◆ **GOAL OF THE EXERCISE**
Using the entries below, copy out all lines where "direct" is found.

================

Simulation summary

Sr2LaIrO6 [#12] | DFT (r2SCAN) | net magnetic moment 0.00 μB per atom
BaAu4SnSb2 [#123] | hybrid DFT (HSE06) | computed band gap 0.00 eV
CaAu2In3 [#26] | DFT (r2SCAN) | nearest neighbours (Au–In) 2.71 Å | nearest neighbours (Ca–Au) 3.08 Å
SnClF3 [R-3] | r2SCAN+rVV10 | volume 18.9 Å³ per atom
Sc2CoIn8 [#123] | DFT (r2SCAN) | field gradient Vzz (Sc) 0.02 ×10²¹ V/m² | field gradient Vzz (Co) 1.17 ×10²¹ V/m² | field gradient's asymmetry (Co) 0.00 | quadrupole coupling size (Co) 11.9 MHz | highest NQR line (Co) 2.55 MHz
ordered AgIn0.5Al0.5 [#25] | DFT (r2SCAN) | permittivity at 633 nm (ε1) -21 | permittivity at 633 nm (ε2) 22
TlCuZn2Br6 [#15] | r2SCAN+rVV10 | computed least direct gap 2.64 eV | computed band gap with spin-orbit coupling 2.48 eV
HfTiMnRu [F-43m] | DFT (r2SCAN) | wavelength (dip in reflectance) 610 nm | reflectance (dip in reflectance) 50 %
BaPt2O6 [#162] | DFT (r2SCAN) (remark: metallic, and in good metals electrons carry most of the heat) | bulk over shear modulus 2.85 | longitudinal sound speed 4.34 km/s | transverse sound speed 2.12 km/s | mean sound speed 2.39 km/s | Debye temperature 286 K | minimum lattice thermal conductivity 0.77 W/(m K)
CaSc2Au2 [#127] | DFT (r2SCAN) | computed band gap with spin-orbit coupling 0.00 eV
Pd6Cu5In [#65] | DFT (r2SCAN) | volume 13.9 Å³ per atom
Y2Zn12Al5 [#166] | DFT (r2SCAN) | computed band gap 0.00 eV
La4PdZn [#124] | DFT (r2SCAN) | electrons per atom (filled shells, La 5d) 2.3 | band centre from the Fermi level (filled shells, La 5d) -1.21 eV | electrons per atom (filled shells, La 4f) 0.1 | band centre from the Fermi level (filled shells, La 4f) -1.12 eV | electrons per atom (filled shells, Pd 4d) 9.2 | band centre from the Fermi level (filled shells, Pd 4d) -3.37 eV
LiThBiS [#129] | hybrid DFT (HSE06) | computed least direct gap 0.57 eV | computed band gap with spin-orbit coupling 0.00 eV
Y4Si3 [#220] | DFT (r2SCAN) | interband ε2 (0.5 eV) 16 | interband ε2 (0.75 eV) 22 | interband ε2 (1 eV) 29 | interband ε2 (1.25 eV) 36 | interband ε2 (1.5 eV) 23 | interband ε2 (2 eV) 16
Hf6In2N [#164] | DFT (r2SCAN) | site moments (Hf) 0.07 μB
Be3WN4 [#31] | DFT (r2SCAN) | energy above hull 0.0 meV/atom | cohesive energy 5.79 eV/atom | density 6.23 g/cm³ | formation energy with spin-orbit coupling -0.970 eV/atom
CrSnTaO6 [#163] | r2SCAN+U | computed least direct gap 2.84 eV | computed band gap with spin-orbit coupling 2.73 eV
MgCd(AsO4)F [#15] | DFT (r2SCAN) | electron mass (along b) 0.34 m_e | electron mass (at 12° from a) 0.37 m_e | electron mass (at 12° from the normal to the ab plane) 0.40 m_e
GaV3O9 [C2/c] | DFT (r2SCAN) | electrons per atom (filled shells, O 2p) 4.7 | band centre from the valence band top (filled shells, O 2p) -2.16 eV
CaAgSeBr [#166] | r2SCAN+rVV10 | nearest neighbours (Ag–Se) 2.74 Å | nearest neighbours (Ca–Br) 2.90 Å
black orthorhombic caesium lead triiodide | r2SCAN shifted to the HSE06 gap + SOC | refractive index at 589 nm (along a) 2.90 | refractive index at 589 nm (along b) 2.99 | refractive index at 589 nm (along c) 2.83 [experimental value: CsPbI3 (phase not stated): refractive index 2.46 (at 435 nm)]
LaMg2Zn4 [I4/mmm] | DFT (r2SCAN) | interband ε2 (3 eV) 11 | interband ε2 (5 eV) 4.1
CsCrP2O7 [#14] | r2SCAN+U | electrons per atom (filled shells, O 2p) 5.1 | band centre from the valence band top (filled shells, O 2p) -3.46 eV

================

◆ **SOLUTION BELOW**
TlCuZn2Br6 [#15] | r2SCAN+rVV10 | computed least direct gap 2.64 eV | computed band gap with spin-orbit coupling 2.48 eV
LiThBiS [#129] | hybrid DFT (HSE06) | computed least direct gap 0.57 eV | computed band gap with spin-orbit coupling 0.00 eV
CrSnTaO6 [#163] | r2SCAN+U | computed least direct gap 2.84 eV | computed band gap with spin-orbit coupling 2.73 eV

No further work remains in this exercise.